Collect each line of the records containing the string "largest".

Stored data
┄┄┄┄┄┄┄┄┄┄┄┄┄┄┄┄┄┄┄┄

Hf2BCl2 (R-3m) was studied in r²SCAN+rVV10, where its E$_{form}$ equals -1.62 eV atom⁻¹.

VMn$_{3}$Pd$_{12}$ (P4/mmm, tetragonal) was studied in DFT-r2SCAN (remark: metallic, and in good metals electrons carry most of the heat), where its bulk/shear modulus ratio equals 2.60, its longitudinal sound velocity v$_{L}$ equals 4.88 km/s, its transverse acoustic velocity equals 2.46 km/s, its average elastic wave velocity v$_{m}$ equals 2.76 km/s, its Debye characteristic temperature equals 334 K and its theoretical minimum κ$_{L}$ equals 0.91 W/m·K.

Within DFT-r2SCAN, CaRhZn$_{4}$ (Pmma, orthorhombic) is found to have a D(E$_{F}$) of 0.35 per eV per atom.

Hg2CdGeF6 (C2/m) was studied in r²SCAN with spin–orbit coupling, where its VB spin splitting equals 0.00 meV, its linear spin-splitting coefficient for holes equals 0.00 eV Å, its CB spin splitting equals 0.00 meV and its linear spin-splitting coefficient of the conduction band equals 0.00 eV Å.

Bi$_{2}$Te (P$\bar{3}$m1, trigonal) was studied in r²SCAN+rVV10, where its Bader volume averaged over Bi sites equals 33.2 Å3 and its Bader volume averaged over Te sites equals 38.7 Å3.

Within DFT-r2SCAN, Fe2Pd (Fd-3m) (remark: metallic, and in good metals electrons carry most of the heat) is found to have a bulk/shear modulus ratio of 2.01, a longitudinal sound velocity v$_{L}$ of 5.57 km/s, a transverse acoustic velocity of 3.05 km/s, an average elastic wave velocity v$_{m}$ of 3.40 km/s, a Debye characteristic temperature of 430 K and a theoretical minimum κ$_{L}$ of 1.2 W/m·K.

Within r²SCAN+rVV10, Tl$_{4}$PoSe$_{5}$ (I4/m, tetragonal) is found to have a bare plasma frequency ω$_{pl}$ of 3.76 eV, a v$_{F}$,rms of 5.66 ×10⁵ m/s, a ρ$_{0}$ × λ of 20.5 ×10⁻¹⁶ Ω m², a lowest Drude plasma frequency of 2.87 eV, a ħω_p (max) of 5.09 eV and a ρλ product along the best axis of 11.8 ×10⁻¹⁶ Ω m².

Within r²SCAN+rVV10, C7H6AgN5 (P21/c, No. 14) is found to have a C$_{11}$ of 54.1 GPa, a C$_{12}$ of 10.9 GPa, a C$_{13}$ of 19.2 GPa, a C$_{22}$ of 22.2 GPa, a C$_{23}$ of 11.1 GPa and a C$_{33}$ of 102 GPa.

ZrCuAl2 (P4/mmm) was studied in DFT-r2SCAN, where its atomic volume equals 16.2 Å^3/atom.

AgTa2Se2S4 (C2/m) was studied in r²SCAN+rVV10, where its zz component of the Ag electric-field-gradient tensor in its principal axis system equals 13.2 ×10²¹ V/m², its Ag-site field-gradient asymmetry parameter equals 0.02, its zz component of the Ta electric-field-gradient tensor in its principal axis system equals 15.9 ×10²¹ V/m², its Ta-site field-gradient asymmetry parameter equals 0.95, its absolute value of the nuclear quadrupole coupling constant of tantalum equals 1221 MHz and its highest zero-field quadrupole resonance frequency of the Ta nuclei equals 236 MHz.

Within DFT-r2SCAN, Ti3CoPt2 (P4/mmm) is found to have a μ_Co of 1.44 Bohr magnetons.

Within DFT-r2SCAN, TiNbZn (C2/m) is found to have an E$_{form}$ of -0.10 eV atom⁻¹.

HfGa (I41/amd) was studied in DFT-r2SCAN, where its D(E$_{F}$) equals 0.39 per eV per atom.

LaY2Bi3 (P-3m1) was studied in r²SCAN+rVV10, where its atomic volume equals 32.8 Å^3/atom.

YSc2In3Te6 (C2/m) was studied in DFT-HSE06, where its theoretical band gap equals 0.00 eV.

Within r²SCAN+U, Li$_{4}$MnCr$_{3}$O$_{8}$ (C2/m, monoclinic) is found to have an atomic volume of 8.8 Å^3/atom.

Within r²SCAN+rVV10 shifted to the HSE06 gap, Tl2TbScTe4 (P2/m) is found to have a refractive index extrapolated to infinite wavelength of 3.12, a clamped-ion dielectric permittivity ε(∞) of 9.75, an index of refraction n for 589 nm light of 3.85, an optical anisotropy Δn in the long-wavelength limit of 0.093, a birefringence (λ = 589 nm) of 0.108 and a photon energy hν at the 1 per micron onset of direct absorption of 1.84 eV.

Within r²SCAN+rVV10, Fr$_{2}$H$_{2}$Se (C2/c, monoclinic) is found to have an atomic volume of 30.6 Å^3/atom.

BaAu$_{12}$Al$_{6}$ (R$\bar{3}$m, rhombohedral) was studied in DFT-r2SCAN, where its 5d-projected local density of states at the Fermi level per eV per barium atom equals 0.45, its 5d-projected local density of states at the Fermi level per eV per gold atom equals 0.078 and its 3p-projected local density of states at the Fermi level per eV per aluminum atom equals 0.34.

AgPd(BF$_{4}$)F$_{2}$ (P1, triclinic) was studied in DFT-r2SCAN, where its zz component of the Ag electric-field-gradient tensor in its principal axis system equals 5.76 ×10²¹ V/m², its Ag-site field-gradient asymmetry parameter equals 0.83, its zz component of the B electric-field-gradient tensor in its principal axis system equals -0.54 ×10²¹ V/m², its B-site field-gradient asymmetry parameter equals 0.96, its absolute value of the nuclear quadrupole coupling constant of boron equals 0.533 MHz and its highest zero-field quadrupole resonance frequency of the B nuclei equals 0.305 MHz.

CoS (cobalt(II) sulfide) (P6$_{3}$/m, hexagonal) was studied in r²SCAN with spin–orbit coupling, where its m$_{L}$(Co) with spins along the c direction equals 0.064 Bohr magnetons and its m$_{orb}$(Co) for M ∥ a equals 0.065 Bohr magnetons.

Within DFT-r2SCAN, NbCrP (Pnma, orthorhombic) is found to have a saturation magnetization of 0.53 T and an electron spin polarisation at ε$_{F}$ of -3 %.

Y3InN (P63/mmc) was studied in DFT-r2SCAN, where its D(E$_{F}$) equals 0.31 per eV per atom.

Within DFT-r2SCAN, Mg$_{3}$Au$_{2}$Ga$_{4}$ (C2/m, monoclinic) is found to have a C$_{11}$ of 78.9 GPa, a C$_{12}$ of 68.7 GPa, a C$_{13}$ of 65.6 GPa, a C$_{22}$ of 130 GPa, a C$_{23}$ of 64.3 GPa and a C$_{33}$ of 85.7 GPa.

Sr$_{3}$B$_{2}$S$_{6}$ (C2/c, monoclinic) was studied in DFT-r2SCAN, where its B 2p orbital occupancy per atom equals 2.3, its S 3p orbital occupancy per atom equals 4.9 and its sulfur 3p band centre (filled states only, valence band top at zero) equals -2.30 eV.

Within DFT-r2SCAN, SrHfO3 (Cmcm) is found to have a splitting of the top two valence bands of 0.01 eV.

Within DFT-r2SCAN, Y2MgHf (P4/mmm) is found to have an E$_{form}$ of 0.04 eV atom⁻¹.

C$_{9}$H$_{11}$NO$_{6}$S (P$\bar{1}$, triclinic) was studied in r²SCAN+rVV10, where its band gap pressure coefficient equals -3.3 meV/GPa, its theoretical volumetric deformation potential of the energy gap equals 0.05 eV, its theoretical slope of the minimum direct gap vs. ln(V/V$_{0}$) equals 0.22 eV and its hydrostatic bulk modulus equals 14.1 GPa.

Within DFT-r2SCAN, MgRh$_{2}$ZnGa$_{2}$ (P$\bar{3}$m1, trigonal) is found to have a Ga 4p orbital occupancy per atom of 2.6 and a centroid of the occupied Ga 4p PDOS (E$_{F}$ = 0) of -3.78 eV.

Fe$_{2}$VAl (P4/mmm, tetragonal) was studied in DFT-r2SCAN, where its reflectivity for light of wavelength 450 nm equals 59 %, its reflectivity for light of wavelength 550 nm equals 59 %, its reflectivity for light of wavelength 633 nm equals 60 % and its reflectivity for light of wavelength 650 nm equals 60 %.

Within r²SCAN+rVV10, NaCuMnTe$_{3}$ (P2$_{1}$/m, monoclinic) is found to have a closest Cu–Cu contact distance of 2.60 Å, a minimum Cu–Te interatomic distance of 2.61 Å, a minimum Mn–Te interatomic distance of 2.74 Å and a minimum Na–Te interatomic distance of 3.23 Å.

NdBi$_{2}$O$_{4}$Cl (P4/mmm, tetragonal) was studied in r²SCAN shifted to the HSE06 gap, where its refractive index extrapolated to infinite wavelength equals 2.23, its clamped-ion dielectric permittivity ε(∞) equals 4.96, its index of refraction n for 589 nm light equals 2.32, its optical anisotropy Δn in the long-wavelength limit equals 0.106, its birefringence (λ = 589 nm) equals 0.105 and its photon energy hν at the 1 per micron onset of direct absorption equals 2.89 eV.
DFT results

Within ωB97M-V/C-PCM//B3LYP-D4, aqueous Si–Si hydrolysis of the silicon model cluster SiF$_3$–SiH$_3$ (3 further explicit waters, in pure water, associative path) (remark: this method missed its lab check; the change with temperature is unreliable) is found to have a log10 k (Eyring, per bond, k in s⁻¹, 80 °C, pure water) of -5.4 and a log10 k (Eyring, per bond, k in s⁻¹, 160 °C, pure water) of -3.5. SiF$_3$–CH$_3$ + OH⁻(aq) (Si–C cleavage, low-k SiCOH cluster model) (3 further explicit waters, etchant at 1 mol/L, associative path) was studied in ωB97M-V/C-PCM//B3LYP-D4 (remark: this method missed its lab check; the change with temperature is unreliable), where its log10 of the Eyring rate constant per bond (s⁻¹) at 80 °C and 1 M etchant equals -7.4. Within r2SCAN-D4/SMD//B3LYP-D4, HCl attack on a TiF$_3$-OTi(OH)$_3$ cluster representing TiO$_2$ with Ti–O bond rupture in aqueous medium (3 further explicit waters, etchant at 1 mol/L, its parts already together, a path on which the metal first binds the new group) (remark: this method missed its lab check; the change with temperature is unreliable; the metal has fewer neighbors than in many solids, so may react far more easily than its film; the metal may hold too few waters; ωB97M-V's barriers on metals are below measured ones; forms with a further bridge, which can be much lower, were left out) is found to have a base-10 logarithm of the per-bond Eyring rate in s⁻¹ at 80 °C and a pre-associated etchant concentration of 1 mol L⁻¹ of 5.2. Within r2SCAN-D4/SMD//B3LYP-D4, the aqueous cleavage of the Ge-H bond of GeH(GeH3)(OH)-H (a cluster model of germanium) by F⁻ (3 further explicit waters, etchant at 1 mol/L, associative path) (remark: this method missed its lab check; the change with temperature is unreliable; rough, as its top isn't a saddle; ωB97M-V's barriers for Ge and SiGe are far above those from measured etch rates) is found to have a log10 of the Eyring rate constant per bond (s⁻¹) at 80 °C and 1 M etchant of -8.8. Within LC-ωPBE-D3(BJ)/SMD//B3LYP-D4, water-induced Si–O bond rupture facilitated by aqueous H$_2$SO$_4$ in the organosilicate low-k model compound Si(OSiH$_3$)$_2$(CH$_3$)-OSiH$_3$ (3 further explicit waters, etchant at 1 mol/L, its parts already together, associative path) (remark: this method missed its lab check; the change with temperature is unreliable) is found to have a base-10 logarithm of the per-bond Eyring rate in s⁻¹ at 80 °C and a pre-associated etchant concentration of 1 mol L⁻¹ of -1.0 and a base-10 logarithm of the per-bond Eyring rate in s⁻¹ at 160 °C and a pre-associated etchant concentration of 1 mol L⁻¹ of -0.1. Within LC-ωPBE-D3(BJ)/SMD//B3LYP-D4, the aqueous cleavage of the Si-N bond of Si(OH)2F-NHSiH3 (a cluster model of silicon nitride) by water (3 further explicit waters, in pure water, associative path) (remark: this method missed its lab check; the change with temperature is unreliable; ωB97M-V's Si-N barriers are far below those from measured etch rates) is found to have a log10 k (Eyring, per bond, k in s⁻¹, 80 °C, pure water) of 3.2 and a log10 k (Eyring, per bond, k in s⁻¹, 160 °C, pure water) of 3.1. the aqueous cleavage of the Ge-O bond of Ge(OH)3-OSi(OH)3 (a cluster model of SiGe's oxide) by H3PO4 (3 further explicit waters, etchant at 1 mol/L, associative path) was studied in LC-ωPBE-D3(BJ)/SMD//B3LYP-D4 (remark: this method missed its lab check; the change with temperature is unreliable), where its log10 of the Eyring rate constant per bond (s⁻¹) at 80 °C and 1 M etchant equals 4.7 and its log10 of the Eyring rate constant per bond (s⁻¹) at 160 °C and 1 M etchant equals 3.9. the aqueous cleavage of the Si-O bond of Si(OSiH3)2(CH3)-OSiH3 (a cluster model of a low-k organosilicate) by water (helped by F⁻) (3 further explicit waters, etchant at 1 mol/L, associative path) was studied in r2SCAN-D4/SMD//B3LYP-D4 (remark: this method missed its lab check; the change with temperature is unreliable), where its log10 of the Eyring rate constant per bond (s⁻¹) at 80 °C and 1 M etchant equals -3.7. Within LC-ωPBE-D3(BJ)/SMD//B3LYP-D4, Ge–Sn hydrolysis (cluster: GeH$_2$(OH)-SnH$_3$, model for: GeSn, reagent and solvent: water) (3 further explicit waters, in pure water, direct path with no adduct) (remark: this method missed its lab check; the change with temperature is unreliable) is found to have a log10 k (Eyring, per bond, k in s⁻¹, 80 °C, pure water) of -8.0 and a log10 k (Eyring, per bond, k in s⁻¹, 160 °C, pure water) of -5.5. the aqueous cleavage of the Si-F bond of Si(OSiH3)2(OH)-F (a cluster model of fluorinated SiO2) by water (3 further explicit waters, in pure water, associative path) was studied in ωB97M-V/C-PCM//B3LYP-D4 (remark: this method missed its lab check; the change with temperature is unreliable), where its log10 k (Eyring, per bond, k in s⁻¹, 80 °C, pure water) equals 0.0 and its log10 k (Eyring, per bond, k in s⁻¹, 160 °C, pure water) equals 0.6. the aqueous Si-N bond-breaking etch reaction between two HF molecules and the SiF$_3$-NHSiH$_3$ cluster model of SiN_x (3 further explicit waters, etchant at 1 mol/L, its parts already together, associative path) was studied in PBE0-D3(BJ)/SMD//B3LYP-D4 (remark: this method missed its lab check; the change with temperature is unreliable; rough, as its top isn't a saddle; ωB97M-V's Si-N barriers are far below those from measured etch rates), where its base-10 logarithm of the per-bond Eyring rate in s⁻¹ at 80 °C and a pre-associated etchant concentration of 1 mol L⁻¹ equals 6.6. HF$_2$⁻-mediated Ge–O cleavage of GeF$_3$-OSiH$_3$, a cluster model of oxidized SiGe, in aqueous solution (3 further explicit waters, etchant at 1 mol/L, associative path) was studied in LC-ωPBE-D3(BJ)/SMD//B3LYP-D4 (remark: this method missed its lab check; the change with temperature is unreliable), where its log10 of the Eyring rate constant per bond (s⁻¹) at 80 °C and 1 M etchant equals 5.7.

First-principles data

CuCo8 (space group I4/mmm), (001) face, 7.0 Å thick film by r²SCAN → work function 4.5 eV
CuKSe (space group P63/mmc), (11-20) face, 4.1 Å thick film by r²SCAN → γ_surf 0.4 J/m²
InIrGd (space group P31m) by HSE12s → average DOS within approximately ±0.4 eV of the Fermi level 0.527 states/eV per atom, near-EF spin polarization 11.30 %, highest spin moment of any atom 7.153 μ_B
Ag2SrTe2 (space group P-3m1) by SevenNet-l3i5 (machine-learned potential) → cell volume per atom 30 A^3/atom
Ir2VTe3Se3 (space group Cm) by PBEsol → average DOS within approximately ±0.4 eV of the Fermi level 0.520 states/eV per atom, near-EF spin polarization 26.42 %, highest spin moment of any atom 1.120 μ_B, E_mix (ref. VIr2Te6 and VIr2Se6, both C2/m) 18.23 meV per atom
ordered ZnSe0.75Te0.25 (space group Pmm2), Cl atom occupying a Te lattice site, 1 out of 4 by r2SCAN+D3(BJ) → a-axis length 4.169 Å, unit-cell parameter b 8.463 Å, cell parameter along the c axis 5.271 Å, average distance from the impurity site to the 4 nearest atoms 2.575 Å, relative change in mean atomic volume -1.474 %
hexagonal perovskite Nb4Ba5O15, Mn atom occupying a Nb lattice site (3-fold site), 1 out of 4 by LDA → total magnetic moment per cell 2 μ_B, highest spin moment of any atom 1.446 μ_B
SrZn3Ga9 (space group P-1), neutral Ga vacancy (next to 8 Ga, 2 Sr and 2 Zn), 26-atom cell, from the pure elements by WC (remark: doubtful: it includes the strain energy of another functional's geometry) → formation energy 0.3 eV
InBPSb (space group P3m1) by HSE03 → calculated E_gap 0.7 eV
CuCeOTe (space group P4/nmm), (100) face, 6.0 Å thick film by PBEsol+SOC → average DOS within approximately ±0.2 eV of the Fermi level 1.845 states/eV per atom, highest spin moment of any atom 0.855 μ_B, maximum on-site orbital magnetic moment (absolute value) 1.122 μ_B
UPt4B (space group P6/mmm), Cu substituting for Pt (next to 2 B), 12.5% Cu by MGGAC → average DOS within approximately ±0.4 eV of the Fermi level 0.538 states/eV per atom, near-EF spin polarization 40.18 %, total magnetic moment per cell 5.905 μ_B, highest spin moment of any atom 2.746 μ_B
VZr2Hf2N5 (space group C2/m), (100) face, 13.7 Å thick film by HSE06 (remark: doubtful) → work function 4.0 eV
In2S5 (space group C2/m) by rev-vdW-DF2 → cell volume per atom 24 A^3/atom
PbSnNb (space group Cc) by PBEsol → cell volume per atom 23 A^3/atom
SnHgCu2Te4 (space group I-42m), I atom occupying a Te lattice site, 1 out of 16 by optB88-vdW (remark: doubtful: it includes the strain energy of another functional's geometry) → substitution energy E_sub -0.3 eV
V2CS2 (space group P-3m1), neutral S antisite on the C site, 35-atom host supercell by r2SCAN+D3(BJ) → average nearest-neighbor outward relaxation at the defect site 0.206 Å, maximum displacement of a host atom from its unrelaxed position 0.212 Å
PdSr2Ba (space group Cmcm), (001) face, 15.5 Å thick film by HSE06 (remark: doubtful: it includes the strain energy of another functional's geometry) → γ_surf 0.3 J/m²
AlKSe2 (space group C2/c) by PET-OMat-S+D3(BJ) (machine-learned potential) → cell volume per atom 29 A^3/atom
Y2Rh3GaGe4 (space group P-4m2), neutral Rh vacancy (4-fold site), 30-atom cell, from the pure elements by PBEsol → formation energy 1.5 eV
PdBa2PH (space group P21/m), (010) face, 6.6 Å thick film by r²SCAN → electron affinity 1.6 eV
CoMn2Ge (space group F-43m) by PBEsol+DMFT → largest long-lived d-shell local moment in the paramagnetic state 3.331 μ_B, maximum short-time (τ = 0) d-shell moment 3.532 μ_B
Mn3B2O6 (space group Pnnm), As substituting for O (site 2 of 2), 1 in 24 by HSE06 (remark: not the ground state) → a-axis length 4.691 Å, unit-cell parameter b 5.746 Å, cell parameter along the c axis 8.879 Å, average distance from the dopant site to its nearest neighbor 1.996 Å, relative change in mean atomic volume 3.645 %
monoclinic tungstic oxide (space group P21/c), Lu atom occupying a W lattice site (site 2 of 2), 1 out of 8 by TPSS (remark: doubtful: the moment doesn't fit the electron count, so bands are partly filled on this k-mesh) → total magnetic moment per cell 2.007 μ_B, highest spin moment of any atom 0.401 μ_B
NaK2SbCl6 (space group R3), Ra atom occupying a K lattice site (site 2 of 2), 1 out of 8 by r²SCAN → substitution energy E_sub -0.5 eV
Pd2Ni in C2/m, Au substituting for Pd (12-fold site), 1 in 24 by MACE-MPA-0 (machine-learned potential) -> substitution energy 0.00 eV
V$_8$Sn, thin (101)-oriented layer, thickness ≈ 12 Å, indexed as {310} in the underlying cubic cell by r2SCAN -> electronic DOS in a window of about ±0.2 eV centered on the Fermi energy 1.029 states/eV per atom
CdZnS$_2$ in Pmc2$_1$, no. 26 by r2SCAN -> average volume per atom 22.3 Å3/atom
CaRuGa$_2$ in R$\bar{3}$m, no. 166, neutral ruthenium monovacancy (V$_\text{Ru}$), supercell size: 32 atoms by PBEsol -> electronic DOS in a window of about ±0.4 eV centered on the Fermi energy 0.508 states/eV per atom
Ba$_4$Se$_3$Te in Pmmm, no. 47 by DD-r²SCANH -> computed bandgap energy 3.12 eV
BeTlCl3 in C2/m, (001) surface, 10.5 Å film by HSE06 -> avg. NN distance r$_{NN}$ 2.229 angstrom, vertical distance between the film's topmost and bottommost nuclei 7.865 angstrom, minimum interatomic distance 1.966 angstrom
CaPb$_2$Te$_3$ in Immm, no. 71, (0 1 0) surface, 9.6 Å thin film by SevenNet-0 (machine-learned potential) -> surface energy γ 0.20 J/m2
Mn$_2$Fe$_4$CoNiPd$_4$ in Pmm2, no. 25 by PET-OMat-S (machine-learned potential) -> bulk modulus 114 GPa
W$_3$Rh$_5$ in Amm2, no. 38, niobium-for-tungsten substitution (Nb$_\text{W}$) (site 1 of 3), 1 out of 12 by PBEsol -> electronic DOS in a window of about ±0.4 eV centered on the Fermi energy 0.752 states/eV per atom
Ta3In in P4/mmm by r2SCAN -> electronic DOS in a window of about ±0.2 eV centered on the Fermi energy 0.528 states/eV per atom, Fermi velocity averaged over the Fermi surface 4.021 10⁵ m/s
HfZr$_3$N$_4$ in P4/mmm, no. 123 by GAM -> electronic DOS in a window of about ±0.4 eV centered on the Fermi energy 0.343 states/eV per atom
TiTaAlN in P$\bar{6}$m2, no. 187 by r²SCAN+SOC -> electronic DOS in a window of about ±0.4 eV centered on the Fermi energy 0.415 states/eV per atom
SnGe$_5$N$_8$ in I$\bar{4}$, no. 82, neutral tin antisite on the germanium site (Sn$_\text{Ge}$) (site 2 of 2), supercell size: 28 atoms, reference: pure elements by PBEsol -> ΔE$_f$ 0.54 eV
Nb3Te2 in I4/mmm, sheet, 1 layer by HSE06+D3(BJ) -> computed bandgap energy 0.00 eV
Y$_2$TeSe in P6$_3$/mmc, no. 194, iodine-for-selenium substitution (I$_\text{Se}$), 1 out of 8 by OFR2 -> electronic DOS in a window of about ±0.4 eV centered on the Fermi energy 0.434 states/eV per atom
SmB2C2 in P4/mbm, (101) face, 7.6 Å thick by PBEsol -> surface energy γ 1.98 J/m2
Pd$_2$Ge in P31m, no. 157, copper-for-palladium substitution (Cu$_\text{Pd}$) (11-fold site), 1 out of 18 by r2SCAN -> electronic DOS in a window of about ±0.4 eV centered on the Fermi energy 0.196 states/eV per atom
Y$_2$Ni$_6$B in Fm$\bar{3}$m, no. 225, (1 1 1) surface, 13.4 Å thin film by PBEsol -> workfunction 3.89 eV
TiTaNbCo$_9$ in Amm2, no. 38, neutral cobalt monovacancy (V$_\text{Co}$) (next to 8 Co, 1 Nb, 1 Ta and 2 Ti), supercell size: 24 atoms, reference: pure elements by r2SCAN (remark: doubtful: the cells may differ in a second way, such as a distortion that only some of them made, so their differences needn't come from the stated change) -> ΔE$_f$ 2.05 eV
Y$_4$CNO$_2$ in I4/mmm, no. 139, neutral nitrogen antisite on the carbon site (N$_\text{C}$), supercell size: 32 atoms, reference: pure elements by MS0 (remark: doubtful: it includes the strain energy of another functional's geometry) -> ΔE$_f$ -2.26 eV
CdZn$_2$O$_3$ in I$\bar{4}$m2, no. 119, (1 0 0) surface, 8.3 Å thin film by HSE06 -> ionization energy 6.39 eV
Mg3Zn2CdSe3Te3 in Cm by PET-MAD-S 1.6 (machine-learned potential) -> enthalpy of formation -1.00 eV per atom
SrCaSn, thin (110)-oriented layer, ≈11 Å thick, Ca → Mg substitution at the outermost Ca sites by TASK -> electron affinity 2.27 eV
magnesium monosulfide in F$\bar{4}$3m, no. 216, neutral lithium interstitial defect (Li$_\text{i}$), 54-site supercell, μ_Mg at the Mg-rich limit by PBEsol (remark: doubtful) -> ΔE$_f$ 0.52 eV
Pt$_3$AuAs$_8$ in R$\bar{3}$, no. 148, neutral arsenic monovacancy (V$_\text{As}$) (next to 1 As and 3 Pt), supercell size: 24 atoms, reference: pure elements by PBEsol -> ΔE$_f$ 2.65 eV
trilithium tantalate in C2/m, no. 12, (0 1 0) surface, 7.6 Å thin film by mBEEF -> electron affinity 4.95 eV
Ruddlesden-Popper Ba$_2$ZrO$_4$ in I4/mmm, no. 139, gold-for-zirconium substitution (Au$_\text{Zr}$), 1 out of 5 by MACE-MPA-0+D3(BJ) (machine-learned potential) -> substitution energy 10.87 eV
Co3AuN in Pm-3m, neutral Au vacancy, 35-atom cell by PBEsol+DMFT -> largest local d moment surviving at long times in the paramagnet 1.098 Bohr magnetons, largest instantaneous d-shell magnetic moment 1.690 Bohr magnetons
Co2Ni3Al2 in C2/m, (100) surface, 7.5 Å film by HISS -> computed bandgap energy 0.00 eV
CaZnIn$_5$ in P4/mmm, no. 123 by SG4 -> electronic DOS in a window of about ±0.4 eV centered on the Fermi energy 0.426 states/eV per atom
Ba2NiCu in R3m, neutral Ba vacancy (site 2 of 2), 28-atom cell, from the pure elements by HSE06 (remark: doubtful: it includes the strain energy of another functional's geometry) -> ΔE$_f$ 1.65 eV
Nb$_2$ReWSe$_8$ in Cm, no. 8 by r²SCAN+D3(BJ) -> average volume per atom 20.9 Å3/atom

┄┄┄┄┄┄┄┄┄┄┄┄┄┄┄┄┄┄┄┄

Output of the exercise ::
CoMn2Ge (space group F-43m) by PBEsol+DMFT → largest long-lived d-shell local moment in the paramagnetic state 3.331 μ_B, maximum short-time (τ = 0) d-shell moment 3.532 μ_B
Co3AuN in Pm-3m, neutral Au vacancy, 35-atom cell by PBEsol+DMFT -> largest local d moment surviving at long times in the paramagnet 1.098 Bohr magnetons, largest instantaneous d-shell magnetic moment 1.690 Bohr magnetons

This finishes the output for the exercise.